Work instruction> Could you restate word for word every line of the records below, from the first one to the one holding "-289 μV K⁻¹ |"?

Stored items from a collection
=== Begin Enclosure ===

| Compound | Symmetry | Case | experimental value | Method | Remark | Result |
|---|---|---|---|---|---|---|
| BaB6 | Pm-3m | - | Debye temperature 824 K | r²SCAN | - | arithmetic mean of the phonon frequencies 594 1/cm; Debye temp. (from avg. phonon frequency) 1140 K; width of the largest phonon bandgap 82 1/cm; phonon zero-point energy EZP 110.5 meV atom⁻¹; specific isochoric heat capacity cv at T = 298 K 0.468 kJ/(kg K) |
| Co₈Ir | I4/mmm, no. 139 | - | - | r²SCAN | - | pressure dependence ∂νi/∂P of the highest-frequency vibration 2.3 cm-1/GPa; mode Grüneisen parameter of the highest-frequency phonon 1.73; lowest Grüneisen parameter among modes from 50 cm-1 upward 1.16; K 209 GPa |
| CuBSe₂ | Pna2₁, no. 33 | - | - | r²SCAN | - | average energy of the polar longitudinal-optic modes 46 meV |
| UOF4 | R3m | electrons | - | HSE06+SOC | The electrons are so heavy that they may hop rather than move in bands, which the calculation assumes | absolute Seebeck coefficient S(T = 900 K) at doping level N = 1e+18 cm⁻³ -884 μV K⁻¹; absolute Seebeck coefficient S(T = 900 K) at doping level N = 1e+19 cm⁻³ -686 μV K⁻¹; absolute Seebeck coefficient S(T = 900 K) at doping level N = 1e+20 cm⁻³ -487 μV K⁻¹; absolute Seebeck coefficient S(T = 900 K) at doping level N = 1e+21 cm⁻³ -289 μV K⁻¹ |
| Li₂BaMg(PO₄)₂ | P3̄, no. 147 | - | - | r²SCAN | - | vibrational Helmholtz free energy at 50 K 86 meV atom⁻¹; vibrational Helmholtz free energy at 100 K 85 meV atom⁻¹; vibrational Helmholtz free energy at 200 K 78 meV atom⁻¹; vibrational Helmholtz free energy at 298 K 65 meV atom⁻¹; vibrational Helmholtz free energy at 600 K -8 meV atom⁻¹; vibrational Helmholtz free energy at 1000 K -157 meV atom⁻¹ |
| calcium tellurite | P2₁, no. 4 | - | - | r²SCAN | - | mean on-site interatomic force constant (IFC) for Ca 122 N/m; mean on-site interatomic force constant (IFC) for Te 531 N/m; mean on-site interatomic force constant (IFC) for O 209 N/m |
| La₃Cu₃Bi₄ | I4̄3d, no. 220 | T = 300 K | - | r2SCAN+rVV10 | - | cutoff frequency for 50% of the phonon heat transport in 100 nm grains 48 1/cm; cutoff frequency for 90% of the phonon heat transport in 100 nm grains 104 1/cm |
| InAl₇N₈ | Cm, no. 8 | conduction-band electrons | - | HSE06+SOC | - | absolute Seebeck coefficient S(T = 600 K) at doping level N = 1e+18 cm⁻³ -427 μV K⁻¹; absolute Seebeck coefficient S(T = 600 K) at doping level N = 1e+19 cm⁻³ -235 μV K⁻¹; absolute Seebeck coefficient S(T = 600 K) at doping level N = 1e+20 cm⁻³ -82 μV K⁻¹ |
| Mg₂Rh₅GeB₂ | P4/mbm, no. 127 | hole-type charge carriers | - | r2SCAN+SOC | The undoped crystal's own electrons and holes change the coefficient by 10 μV/K or more up to 10²⁰ per cm³ at 300 K, up to 10²⁰ at 600 K and up to 10²¹ at 900 K, and the second set's often at heavier doping and lower temperature too. Those values hang on the overlap, and on giving electrons and holes the same relaxation time. r2SCAN can close a real gap | absolute Seebeck coefficient S(T = 600 K) at doping level N = 1e+18 cm⁻³ 26 μV K⁻¹; absolute Seebeck coefficient S(T = 600 K) at doping level N = 1e+19 cm⁻³ 26 μV K⁻¹; absolute Seebeck coefficient S(T = 600 K) at doping level N = 1e+20 cm⁻³ 27 μV K⁻¹; absolute Seebeck coefficient S(T = 600 K) at doping level N = 1e+21 cm⁻³ 27 μV K⁻¹ |
| In₃AsSe₃ | Cm, no. 8 | conduction-band electrons | - | r2SCAN+SOC | The undoped crystal's own electrons and holes change the coefficient by 10 μV/K or more up to 10¹⁸ per cm³ at 600 K and up to 10¹⁸ at 900 K, and the second set's often at heavier doping and lower temperature too. Those values hang on the gap, and on giving electrons and holes the same relaxation time. r2SCAN usually makes a gap too narrow. HSE06 gives these bands a gap of 0.91 eV | highest power factor normalised by the relaxation time at room temperature 1.3 ×10¹⁰ W/(m K² s); highest power factor normalised by the relaxation time at 600 K 3.5 ×10¹⁰ W/(m K² s); highest power factor normalised by the relaxation time at 900 K 6.3 ×10¹⁰ W/(m K² s) |
| wurtzite-stannite CZTS | - | - | - | r2SCAN+SOC | The undoped crystal's own electrons and holes change the coefficient by 10 μV/K or more up to 10¹⁹ per cm³ at 600 K and up to 10²⁰ at 900 K, and the second set's often at heavier doping and lower temperature too. Those values, of which some even have their sign reversed, hang on the gap, and on giving electrons and holes the same relaxation time. r2SCAN usually makes a gap too narrow. HSE06 gives these bands a gap of 1.22 eV | σaa/τ at zero doping and T = 300 K 0.00088 ×10¹⁸ per Ω m s; σaa/τ at zero doping and T = 600 K 0.10 ×10¹⁸ per Ω m s; σaa/τ at zero doping and T = 900 K 0.61 ×10¹⁸ per Ω m s; undoped electrical conductivity over relaxation time along the b axis at room temperature 0.00060 ×10¹⁸ per Ω m s; undoped electrical conductivity over relaxation time along the b axis at 600 K 0.073 ×10¹⁸ per Ω m s; undoped electrical conductivity over relaxation time along the b axis at 900 K 0.43 ×10¹⁸ per Ω m s |
| Cu₂GaAlTe₄ | I4̄, no. 82 | hole-type charge carriers | - | HSE06+SOC | - | absolute Seebeck coefficient S(T = 300 K) at doping level N = 1e+18 cm⁻³ 439 μV K⁻¹; absolute Seebeck coefficient S(T = 300 K) at doping level N = 1e+19 cm⁻³ 248 μV K⁻¹; absolute Seebeck coefficient S(T = 300 K) at doping level N = 1e+20 cm⁻³ 93 μV K⁻¹; absolute Seebeck coefficient S(T = 300 K) at doping level N = 1e+21 cm⁻³ 32 μV K⁻¹ |
| D022 niobium trialuminide | I4/mmm, no. 139 | - | - | r²SCAN | - | pressure dependence ∂νi/∂P of the highest-frequency vibration 4.1 cm-1/GPa; mode Grüneisen parameter of the highest-frequency phonon 1.54; lowest Grüneisen parameter among modes from 50 cm-1 upward 1.54; K 136 GPa |
| Ag₂CdGeS₄ | I4̄2m, no. 121 | - | - | r²SCAN | - | maximum longitudinal piezoelectric coefficient e33* 0.34 C m⁻²; maximum longitudinal piezoelectric coefficient d33* 8.0 pC/N; maximum shear piezoelectric charge constant 15.9 pC/N; absolute hydrostatic piezoelectric constant dh 0.0 pC/N; effective g33 along the optimum direction 89.6 mV m/N; square of the maximum thickness-mode electromechanical coupling factor 1.5 % |
| CuMgRhO₄ | Imma, no. 74 | - | - | r²SCAN | - | root-mean-square displacement of rhodium atoms along a at 298 K 0.057 Å; r.m.s. amplitude of vibration of rhodium parallel to the b axis at 298 K 0.054 Å; root mean square atomic displacement (Rh, ∥ c, 298 K) 0.059 Å; root-mean-square displacement of oxygen atoms along a at 298 K 0.074 Å; r.m.s. amplitude of vibration of oxygen parallel to the b axis at 298 K 0.073 Å; root mean square atomic displacement (O, ∥ c, 298 K) 0.077 Å |
| Ge₄TeSe₃ | Pmn2₁, no. 31 | conduction-band electrons | - | r2SCAN+SOC | The undoped crystal's own electrons and holes change the coefficient by 10 μV/K or more up to 10¹⁸ per cm³ at 600 K and up to 10¹⁹ at 900 K, and the second set's often at heavier doping and lower temperature too. Those values, of which some even have their sign reversed, hang on the gap, and on giving electrons and holes the same relaxation time. r2SCAN usually makes a gap too narrow. HSE06 gives these bands a gap of 0.81 eV | absolute Seebeck coefficient S(T = 900 K) at doping level N = 1e+18 cm⁻³ 25 μV K⁻¹; absolute Seebeck coefficient S(T = 900 K) at doping level N = 1e+19 cm⁻³ -374 μV K⁻¹; absolute Seebeck coefficient S(T = 900 K) at doping level N = 1e+20 cm⁻³ -292 μV K⁻¹; absolute Seebeck coefficient S(T = 900 K) at doping level N = 1e+21 cm⁻³ -146 μV K⁻¹ |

=== End Enclosure ===

Exercise answer>
| Compound | Symmetry | Case | experimental value | Method | Remark | Result |
|---|---|---|---|---|---|---|
| BaB6 | Pm-3m | - | Debye temperature 824 K | r²SCAN | - | arithmetic mean of the phonon frequencies 594 1/cm; Debye temp. (from avg. phonon frequency) 1140 K; width of the largest phonon bandgap 82 1/cm; phonon zero-point energy EZP 110.5 meV atom⁻¹; specific isochoric heat capacity cv at T = 298 K 0.468 kJ/(kg K) |
| Co₈Ir | I4/mmm, no. 139 | - | - | r²SCAN | - | pressure dependence ∂νi/∂P of the highest-frequency vibration 2.3 cm-1/GPa; mode Grüneisen parameter of the highest-frequency phonon 1.73; lowest Grüneisen parameter among modes from 50 cm-1 upward 1.16; K 209 GPa |
| CuBSe₂ | Pna2₁, no. 33 | - | - | r²SCAN | - | average energy of the polar longitudinal-optic modes 46 meV |
| UOF4 | R3m | electrons | - | HSE06+SOC | The electrons are so heavy that they may hop rather than move in bands, which the calculation assumes | absolute Seebeck coefficient S(T = 900 K) at doping level N = 1e+18 cm⁻³ -884 μV K⁻¹; absolute Seebeck coefficient S(T = 900 K) at doping level N = 1e+19 cm⁻³ -686 μV K⁻¹; absolute Seebeck coefficient S(T = 900 K) at doping level N = 1e+20 cm⁻³ -487 μV K⁻¹; absolute Seebeck coefficient S(T = 900 K) at doping level N = 1e+21 cm⁻³ -289 μV K⁻¹ |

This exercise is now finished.